Exercise aim:
One part of the entries below is wanted: the lines from the one containing "15): r2SCAN shifted" through the one containing "Ba2GdUO6 (C2/m): r2SCAN+U". Write those out exactly and nothing else.

Input:
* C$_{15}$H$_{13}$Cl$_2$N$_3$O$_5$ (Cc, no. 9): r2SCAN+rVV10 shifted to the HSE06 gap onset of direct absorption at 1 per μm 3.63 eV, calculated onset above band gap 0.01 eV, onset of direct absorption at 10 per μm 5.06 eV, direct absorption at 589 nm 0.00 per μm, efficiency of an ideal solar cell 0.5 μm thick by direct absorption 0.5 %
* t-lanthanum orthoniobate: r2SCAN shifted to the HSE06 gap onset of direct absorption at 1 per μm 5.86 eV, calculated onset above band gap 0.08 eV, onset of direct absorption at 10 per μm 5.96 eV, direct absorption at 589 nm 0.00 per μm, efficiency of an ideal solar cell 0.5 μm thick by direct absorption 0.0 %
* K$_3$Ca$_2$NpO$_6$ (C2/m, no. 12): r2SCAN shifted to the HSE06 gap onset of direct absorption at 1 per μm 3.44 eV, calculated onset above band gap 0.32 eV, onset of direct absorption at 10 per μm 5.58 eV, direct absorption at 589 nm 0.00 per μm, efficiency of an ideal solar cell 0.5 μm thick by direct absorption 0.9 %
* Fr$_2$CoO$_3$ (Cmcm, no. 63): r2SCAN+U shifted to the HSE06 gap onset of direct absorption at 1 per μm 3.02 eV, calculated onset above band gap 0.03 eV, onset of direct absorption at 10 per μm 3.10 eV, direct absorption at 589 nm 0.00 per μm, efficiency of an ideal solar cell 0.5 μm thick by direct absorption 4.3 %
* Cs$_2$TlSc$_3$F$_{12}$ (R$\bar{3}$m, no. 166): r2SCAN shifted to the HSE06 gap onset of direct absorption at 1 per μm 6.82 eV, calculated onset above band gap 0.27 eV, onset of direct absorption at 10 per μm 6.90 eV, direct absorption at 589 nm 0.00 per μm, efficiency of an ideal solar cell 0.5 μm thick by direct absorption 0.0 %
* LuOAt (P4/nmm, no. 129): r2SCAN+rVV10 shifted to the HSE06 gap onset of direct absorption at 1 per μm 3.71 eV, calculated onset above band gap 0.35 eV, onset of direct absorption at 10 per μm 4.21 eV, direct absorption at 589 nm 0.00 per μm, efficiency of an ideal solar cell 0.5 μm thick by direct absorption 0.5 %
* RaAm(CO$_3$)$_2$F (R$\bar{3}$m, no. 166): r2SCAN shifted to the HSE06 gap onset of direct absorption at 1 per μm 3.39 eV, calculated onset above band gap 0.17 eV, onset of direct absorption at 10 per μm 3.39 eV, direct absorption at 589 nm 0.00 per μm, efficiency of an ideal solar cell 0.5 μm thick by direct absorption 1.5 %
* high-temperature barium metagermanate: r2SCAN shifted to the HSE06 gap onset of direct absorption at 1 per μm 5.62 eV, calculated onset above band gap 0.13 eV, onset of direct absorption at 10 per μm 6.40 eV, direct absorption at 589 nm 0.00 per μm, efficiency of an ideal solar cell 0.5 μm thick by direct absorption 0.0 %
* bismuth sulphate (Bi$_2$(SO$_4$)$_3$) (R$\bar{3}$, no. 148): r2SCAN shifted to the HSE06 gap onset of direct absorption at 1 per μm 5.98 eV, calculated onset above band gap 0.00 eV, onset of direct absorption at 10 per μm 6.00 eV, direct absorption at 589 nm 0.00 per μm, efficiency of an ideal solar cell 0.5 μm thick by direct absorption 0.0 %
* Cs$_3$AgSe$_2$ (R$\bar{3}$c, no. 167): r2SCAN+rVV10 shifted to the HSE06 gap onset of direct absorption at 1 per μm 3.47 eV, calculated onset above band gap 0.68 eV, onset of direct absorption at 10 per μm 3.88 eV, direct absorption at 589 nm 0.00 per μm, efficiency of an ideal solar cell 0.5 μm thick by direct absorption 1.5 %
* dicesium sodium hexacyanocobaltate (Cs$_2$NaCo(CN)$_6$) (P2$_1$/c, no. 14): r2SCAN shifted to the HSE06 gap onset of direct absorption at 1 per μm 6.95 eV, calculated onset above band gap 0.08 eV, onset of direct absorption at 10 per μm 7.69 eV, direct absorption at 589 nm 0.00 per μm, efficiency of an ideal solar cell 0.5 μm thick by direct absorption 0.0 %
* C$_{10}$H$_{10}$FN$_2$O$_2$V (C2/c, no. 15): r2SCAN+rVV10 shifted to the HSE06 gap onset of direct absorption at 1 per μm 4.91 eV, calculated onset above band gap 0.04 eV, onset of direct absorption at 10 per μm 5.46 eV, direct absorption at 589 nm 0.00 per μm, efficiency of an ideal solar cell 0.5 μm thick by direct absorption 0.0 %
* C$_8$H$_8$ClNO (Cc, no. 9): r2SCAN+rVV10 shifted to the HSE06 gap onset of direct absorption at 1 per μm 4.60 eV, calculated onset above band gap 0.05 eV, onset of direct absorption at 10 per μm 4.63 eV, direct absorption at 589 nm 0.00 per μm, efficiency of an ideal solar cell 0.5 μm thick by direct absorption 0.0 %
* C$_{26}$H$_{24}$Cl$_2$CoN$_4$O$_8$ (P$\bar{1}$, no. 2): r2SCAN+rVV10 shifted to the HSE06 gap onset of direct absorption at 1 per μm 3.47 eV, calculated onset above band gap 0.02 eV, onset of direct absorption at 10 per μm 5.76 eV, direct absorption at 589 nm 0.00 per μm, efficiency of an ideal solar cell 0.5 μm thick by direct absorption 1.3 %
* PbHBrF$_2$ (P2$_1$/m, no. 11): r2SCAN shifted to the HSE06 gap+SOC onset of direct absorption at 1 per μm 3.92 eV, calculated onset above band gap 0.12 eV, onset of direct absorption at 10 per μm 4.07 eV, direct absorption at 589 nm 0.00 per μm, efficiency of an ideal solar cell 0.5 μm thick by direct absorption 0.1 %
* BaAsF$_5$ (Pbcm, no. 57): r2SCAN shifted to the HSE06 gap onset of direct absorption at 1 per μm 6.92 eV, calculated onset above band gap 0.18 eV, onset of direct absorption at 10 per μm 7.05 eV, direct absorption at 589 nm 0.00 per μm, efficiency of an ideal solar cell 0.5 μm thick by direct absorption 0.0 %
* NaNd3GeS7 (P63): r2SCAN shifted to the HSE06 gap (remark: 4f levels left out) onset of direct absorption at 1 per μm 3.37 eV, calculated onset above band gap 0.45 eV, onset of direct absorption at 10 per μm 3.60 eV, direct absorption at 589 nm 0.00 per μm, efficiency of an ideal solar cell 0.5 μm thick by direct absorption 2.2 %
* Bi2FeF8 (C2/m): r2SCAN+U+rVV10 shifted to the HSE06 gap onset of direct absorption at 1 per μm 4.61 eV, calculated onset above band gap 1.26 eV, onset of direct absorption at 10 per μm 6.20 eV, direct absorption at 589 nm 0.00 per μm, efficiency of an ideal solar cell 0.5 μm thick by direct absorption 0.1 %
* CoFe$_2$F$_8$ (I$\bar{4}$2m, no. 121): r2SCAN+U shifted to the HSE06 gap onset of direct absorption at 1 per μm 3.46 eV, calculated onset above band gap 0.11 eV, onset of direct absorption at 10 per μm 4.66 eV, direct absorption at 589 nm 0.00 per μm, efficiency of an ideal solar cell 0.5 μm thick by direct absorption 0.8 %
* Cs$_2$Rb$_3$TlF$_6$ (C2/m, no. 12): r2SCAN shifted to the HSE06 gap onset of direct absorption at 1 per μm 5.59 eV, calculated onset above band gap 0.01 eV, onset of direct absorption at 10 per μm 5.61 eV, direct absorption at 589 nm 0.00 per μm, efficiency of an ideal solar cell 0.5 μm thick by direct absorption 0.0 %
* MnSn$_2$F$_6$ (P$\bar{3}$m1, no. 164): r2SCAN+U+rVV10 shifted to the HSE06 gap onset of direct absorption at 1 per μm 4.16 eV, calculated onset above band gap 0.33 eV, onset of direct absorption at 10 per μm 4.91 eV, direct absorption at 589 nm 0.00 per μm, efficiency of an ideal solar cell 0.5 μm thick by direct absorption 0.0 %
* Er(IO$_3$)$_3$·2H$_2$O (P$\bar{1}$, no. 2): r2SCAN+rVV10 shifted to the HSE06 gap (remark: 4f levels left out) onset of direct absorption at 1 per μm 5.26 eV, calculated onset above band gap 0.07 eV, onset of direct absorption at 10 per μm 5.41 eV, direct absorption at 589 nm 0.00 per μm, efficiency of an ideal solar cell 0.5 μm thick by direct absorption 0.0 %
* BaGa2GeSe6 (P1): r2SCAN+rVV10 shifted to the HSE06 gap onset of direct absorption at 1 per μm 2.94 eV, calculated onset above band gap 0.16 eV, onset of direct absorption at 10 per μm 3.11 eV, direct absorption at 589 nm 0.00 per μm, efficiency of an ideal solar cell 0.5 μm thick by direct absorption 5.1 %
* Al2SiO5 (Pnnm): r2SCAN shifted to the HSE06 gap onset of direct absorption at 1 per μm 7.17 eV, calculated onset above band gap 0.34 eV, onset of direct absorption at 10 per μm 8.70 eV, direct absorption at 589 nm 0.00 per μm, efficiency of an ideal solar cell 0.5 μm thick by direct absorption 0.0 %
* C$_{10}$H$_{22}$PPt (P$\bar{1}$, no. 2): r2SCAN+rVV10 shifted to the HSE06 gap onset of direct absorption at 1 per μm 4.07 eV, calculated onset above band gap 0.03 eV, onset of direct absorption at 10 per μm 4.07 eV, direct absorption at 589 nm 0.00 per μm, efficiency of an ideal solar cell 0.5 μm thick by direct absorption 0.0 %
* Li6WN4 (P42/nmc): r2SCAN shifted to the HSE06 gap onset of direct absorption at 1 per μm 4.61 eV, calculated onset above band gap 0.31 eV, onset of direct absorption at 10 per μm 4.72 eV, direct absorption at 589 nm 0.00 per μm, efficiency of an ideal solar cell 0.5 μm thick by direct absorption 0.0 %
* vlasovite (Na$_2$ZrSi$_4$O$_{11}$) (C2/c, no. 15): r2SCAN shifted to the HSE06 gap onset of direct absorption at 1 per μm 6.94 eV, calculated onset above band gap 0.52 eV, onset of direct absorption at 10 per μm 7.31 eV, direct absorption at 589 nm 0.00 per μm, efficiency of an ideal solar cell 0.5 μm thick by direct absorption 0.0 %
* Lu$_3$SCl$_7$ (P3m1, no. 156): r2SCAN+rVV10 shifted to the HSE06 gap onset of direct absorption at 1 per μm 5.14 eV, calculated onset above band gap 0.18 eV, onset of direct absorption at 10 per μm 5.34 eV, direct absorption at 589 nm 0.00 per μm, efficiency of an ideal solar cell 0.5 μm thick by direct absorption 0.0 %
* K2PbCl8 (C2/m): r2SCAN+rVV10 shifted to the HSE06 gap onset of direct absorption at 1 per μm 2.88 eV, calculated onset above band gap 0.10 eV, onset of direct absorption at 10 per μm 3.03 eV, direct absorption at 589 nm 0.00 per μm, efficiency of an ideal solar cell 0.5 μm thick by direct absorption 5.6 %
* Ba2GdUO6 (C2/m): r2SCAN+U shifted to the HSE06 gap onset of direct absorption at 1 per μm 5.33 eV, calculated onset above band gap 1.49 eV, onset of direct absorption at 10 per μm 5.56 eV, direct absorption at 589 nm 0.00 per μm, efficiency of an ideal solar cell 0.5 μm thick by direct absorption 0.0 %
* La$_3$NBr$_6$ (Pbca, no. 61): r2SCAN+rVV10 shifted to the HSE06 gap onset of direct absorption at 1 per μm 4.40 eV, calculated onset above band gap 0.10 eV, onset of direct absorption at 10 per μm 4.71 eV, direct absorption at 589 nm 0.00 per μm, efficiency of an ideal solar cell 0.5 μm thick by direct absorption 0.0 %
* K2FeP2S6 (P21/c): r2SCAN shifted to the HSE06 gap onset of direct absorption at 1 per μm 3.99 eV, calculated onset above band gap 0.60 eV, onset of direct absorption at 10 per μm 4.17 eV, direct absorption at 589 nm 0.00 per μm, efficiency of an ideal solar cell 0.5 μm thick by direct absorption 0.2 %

---

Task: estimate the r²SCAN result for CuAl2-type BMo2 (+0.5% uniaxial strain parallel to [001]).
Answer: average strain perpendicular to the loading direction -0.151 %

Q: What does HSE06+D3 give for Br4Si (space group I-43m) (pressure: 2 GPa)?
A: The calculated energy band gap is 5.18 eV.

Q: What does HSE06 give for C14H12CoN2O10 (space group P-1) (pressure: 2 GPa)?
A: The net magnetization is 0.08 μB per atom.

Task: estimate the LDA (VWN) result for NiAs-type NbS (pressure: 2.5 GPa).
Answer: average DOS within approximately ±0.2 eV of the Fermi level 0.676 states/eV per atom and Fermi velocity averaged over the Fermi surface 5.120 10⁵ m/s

Expected output:
* vlasovite (Na$_2$ZrSi$_4$O$_{11}$) (C2/c, no. 15): r2SCAN shifted to the HSE06 gap onset of direct absorption at 1 per μm 6.94 eV, calculated onset above band gap 0.52 eV, onset of direct absorption at 10 per μm 7.31 eV, direct absorption at 589 nm 0.00 per μm, efficiency of an ideal solar cell 0.5 μm thick by direct absorption 0.0 %
* Lu$_3$SCl$_7$ (P3m1, no. 156): r2SCAN+rVV10 shifted to the HSE06 gap onset of direct absorption at 1 per μm 5.14 eV, calculated onset above band gap 0.18 eV, onset of direct absorption at 10 per μm 5.34 eV, direct absorption at 589 nm 0.00 per μm, efficiency of an ideal solar cell 0.5 μm thick by direct absorption 0.0 %
* K2PbCl8 (C2/m): r2SCAN+rVV10 shifted to the HSE06 gap onset of direct absorption at 1 per μm 2.88 eV, calculated onset above band gap 0.10 eV, onset of direct absorption at 10 per μm 3.03 eV, direct absorption at 589 nm 0.00 per μm, efficiency of an ideal solar cell 0.5 μm thick by direct absorption 5.6 %
* Ba2GdUO6 (C2/m): r2SCAN+U shifted to the HSE06 gap onset of direct absorption at 1 per μm 5.33 eV, calculated onset above band gap 1.49 eV, onset of direct absorption at 10 per μm 5.56 eV, direct absorption at 589 nm 0.00 per μm, efficiency of an ideal solar cell 0.5 μm thick by direct absorption 0.0 %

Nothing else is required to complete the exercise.